What is needed: Starting at the line that contains "TaW & Cmmm &" and ending at the line that contains "bcc W & - & - & MACE-MPA-0", the lines below are to be given again exactly, with nothing added.

Input records:
Simulation summary

crystal & space group & case & theory & remark & result & observed \\
\hline
rock-salt ScN (110) & - & 9.5 Å slab & LDA & doubtful: it includes the strain energy of another functional's geometry & specific surface energy 3.03 J m-2 & - \\
InGaAlN$_3$ & Imm2 & substitutional Cd on the In site (Cd$_{\mathrm{In}}$), substituted fraction x = 1/5 & PBEsol & - & length of lattice vector a 3.248 angstrom; unit-cell edge length b 3.236 angstrom; cell length c 14.07 angstrom; mean distance between the dopant and its 4 nearest neighbours 2.197 angstrom; volume change per atom 0.176 % & - \\
Li$_3$YBi$_2$ & P$\bar{3}$m1 & neutral missing Li atom (v$_{\mathrm{Li}}$) (14-fold site), pure-element reservoirs, 36-atom supercell & PBE & - & formation enthalpy 0.77 eV & - \\
monoclinic Y$_2$O$_3$ (100) & - & 18.2 Å slab & PET-OMAD-S (machine-learned potential) & - & specific surface energy 1.21 J m-2 & Y2O3 (monoclinic, C2/m): mean surface energy 2.78 J/m² (surface enthalpy) \\
TaW & Cmmm & - & PET-OMAD-S (machine-learned potential) & - & cell volume per atom 16.5 Å³/atom & - \\
Ge$_6$SeTe$_5$ & Cm & neutral missing Te atom (v$_{\mathrm{Te}}$) (site 1 of 5), 36-atom simulation cell & HSE06@PBE & - & theoretical width of the largest electronic gap close to E$_F$ 0.425 eV; theoretical electronic gap between occupied and empty levels 0.425 eV & - \\
bcc W & - & - & MACE-MPA-0 (machine-learned potential) & - & bulk modulus B$_0$ 368 GPa & bulk modulus 323.2 GPa (300 K) \\
Ge3Sn4Si & Cm & - & PW91 & doubtful: it includes the strain energy of another functional's geometry & energy relative to the composition-weighted average of Ge$_3$Si$_5$ and Ge$_3$Sn$_5$ in their Cm forms 33.53 meV atom⁻¹ & - \\
PdFe$_3$ & Fm$\bar{3}$m & - & rVV10 & - & theoretical band gap E$_g$ 0.00 eV & - \\
NbWMoS$_6$ & Cm & ultrathin sheet, 1 ML & PBE+D3(BJ) & - & vacuum work function 5.83 eV & - \\
HgZnSeTe (11$\bar{2}$0) & R3m & 4.3 Å slab & HSEsol & - & theoretical E$_g$ (direct) 2.378 eV & - \\
CrB-type ZrSi (010) & - & 10.0 Å slab & MACE-MPA-0 (machine-learned potential) & - & specific surface energy 1.87 J m-2 & - \\
hcp Co (10$\bar{1}$0) & - & 12.8 Å slab & PBE & - & N(E) within ~0.2 eV of E$_F$ 0.894 states/eV per atom; degree of spin polarisation around E$_F$ -64.43 %; max. atomic spin moment m$_s$ 1.787 μ_B & - \\
Ba3ZrTiSnO9 & Amm2 & - & LDA & - & directionally averaged hole effective mass (harmonic mean) 1.273 m_0 & - \\
SnGe$_4$Si (010) & Imm2 & 8.2 Å slab, dangling bonds saturated with H & PBEsol & - & E$_{vac}$ − E$_{CBM}$ 3.57 eV & - \\
NaGeN (11$\bar{2}$0) & P6$_3$mc & 9.3 Å slab & rVV10 & - & E$_{vac}$ − E$_{CBM}$ 2.39 eV & - \\
GaAlO$_3$ & R32 & - & PBEsol & - & length of lattice vector a 4.886 angstrom; cell length c 13.21 angstrom; ρ$_{calc}$ 5.279 g/cm3; average nearest-neighbor distance 1.895 angstrom; mean separation ⟨d⟩ between aluminum and its 6 closest neighbors 1.924 angstrom & - \\
Ta$_2$O$_5$ (010) & Pmmn & 19.7 Å slab & PBEsol & - & E$_{vac}$ − E$_{CBM}$ 4.86 eV & Ta2O5 (phase not stated): electron affinity 3.2 eV \\
FeCoSi$_4$ & R$\bar{3}$m & neutral missing Co atom (v$_{\mathrm{Co}}$), 24-atom simulation cell & PBE & - & average outward displacement of the defect's nearest neighbors 0.017 angstrom; max. displacement of host atoms 0.072 angstrom & - \\
AgCuCl2 & P3m1 & (11-20) surface, 7.9 Å film & PBE & - & valence band maximum below the vacuum level 5.46 eV & - \\
CdZn$_4$S$_4$Te & Cm & neutral Te-on-S antisite defect (Te$_{\mathrm{S}}$) (site 4 of 4), pure-element reservoirs, 30-atom supercell & PET-OMat-S (machine-learned potential) & - & formation enthalpy 0.65 eV & - \\
SnSi$_2$CGe$_2$ & Imm2 & - & PET-MAD-S 1.6 (machine-learned potential) & - & bulk modulus B$_0$ 92 GPa & - \\
Ga$_3$AlAs$_2$Sb$_2$ & P3m1 & neutral missing Ga atom (v$_{\mathrm{Ga}}$) (next to 1 As and 3 Sb), pure-element reservoirs, 32-atom supercell & PBEsol & doubtful: it includes the strain energy of another functional's geometry & formation enthalpy 1.48 eV & - \\
Nb$_4$TeS$_3$Se$_4$ & - & ultrathin sheet & LDA & - & formation enthalpy -0.89 eV atom⁻¹ & - \\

Result of the task:
TaW & Cmmm & - & PET-OMAD-S (machine-learned potential) & - & cell volume per atom 16.5 Å³/atom & - \\
Ge$_6$SeTe$_5$ & Cm & neutral missing Te atom (v$_{\mathrm{Te}}$) (site 1 of 5), 36-atom simulation cell & HSE06@PBE & - & theoretical width of the largest electronic gap close to E$_F$ 0.425 eV; theoretical electronic gap between occupied and empty levels 0.425 eV & - \\
bcc W & - & - & MACE-MPA-0 (machine-learned potential) & - & bulk modulus B$_0$ 368 GPa & bulk modulus 323.2 GPa (300 K) \\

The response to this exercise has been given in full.